Each line below has to be set down again exactly.

▸ Given material
........

Calculated properties

We ran DFT-r2SCAN on Sc3Ni2Ga intermetallic [P4/mmm, no. 123] and found that its λ is 0.42, its percentage of the electron-phonon coupling constant λ from the three lowest branches is 46 %, its Tc is 0.33 K, its anisotropic superconducting transition temperature is 0.39 K, its superconducting transition temperature from the McMillan formula is 0.39 K and its Tc (Allen-Dynes) is 0.39 K.

When electrons as charge carriers in Bi2WO6 (BWO) [P4_2/mnm, no. 136] is calculated with HSE06+SOC, the Seebeck coefficient S at room temperature and doping concentration 1e+18 cm⁻³ is -482 μV/K, the Seebeck coefficient S at room temperature and doping concentration 1e+19 cm⁻³ is -286 μV/K, the Seebeck coefficient S at room temperature and doping concentration 1e+20 cm⁻³ is -116 μV/K and the Seebeck coefficient S at room temperature and doping concentration 1e+21 cm⁻³ is -34 μV/K.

........

▸ Answer box
Calculated properties

We ran DFT-r2SCAN on Sc3Ni2Ga intermetallic [P4/mmm, no. 123] and found that its λ is 0.42, its percentage of the electron-phonon coupling constant λ from the three lowest branches is 46 %, its Tc is 0.33 K, its anisotropic superconducting transition temperature is 0.39 K, its superconducting transition temperature from the McMillan formula is 0.39 K and its Tc (Allen-Dynes) is 0.39 K.

When electrons as charge carriers in Bi2WO6 (BWO) [P4_2/mnm, no. 136] is calculated with HSE06+SOC, the Seebeck coefficient S at room temperature and doping concentration 1e+18 cm⁻³ is -482 μV/K, the Seebeck coefficient S at room temperature and doping concentration 1e+19 cm⁻³ is -286 μV/K, the Seebeck coefficient S at room temperature and doping concentration 1e+20 cm⁻³ is -116 μV/K and the Seebeck coefficient S at room temperature and doping concentration 1e+21 cm⁻³ is -34 μV/K.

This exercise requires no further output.